§ **DIRECTIONS FOR THIS TASK**
Once you have read the data below, print all of it exactly.

§ **Saved data entries**
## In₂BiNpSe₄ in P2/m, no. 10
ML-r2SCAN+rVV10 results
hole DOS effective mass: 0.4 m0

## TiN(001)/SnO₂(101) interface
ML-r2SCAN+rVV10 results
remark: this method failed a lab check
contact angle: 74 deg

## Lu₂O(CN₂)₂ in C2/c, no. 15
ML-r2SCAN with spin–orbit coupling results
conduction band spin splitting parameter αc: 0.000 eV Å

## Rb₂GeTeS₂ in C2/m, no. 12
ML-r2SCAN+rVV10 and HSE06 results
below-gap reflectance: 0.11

§ **TASK RESULT**
## In₂BiNpSe₄ in P2/m, no. 10
ML-r2SCAN+rVV10 results
hole DOS effective mass: 0.4 m0

## TiN(001)/SnO₂(101) interface
ML-r2SCAN+rVV10 results
remark: this method failed a lab check
contact angle: 74 deg

## Lu₂O(CN₂)₂ in C2/c, no. 15
ML-r2SCAN with spin–orbit coupling results
conduction band spin splitting parameter αc: 0.000 eV Å

## Rb₂GeTeS₂ in C2/m, no. 12
ML-r2SCAN+rVV10 and HSE06 results
below-gap reflectance: 0.11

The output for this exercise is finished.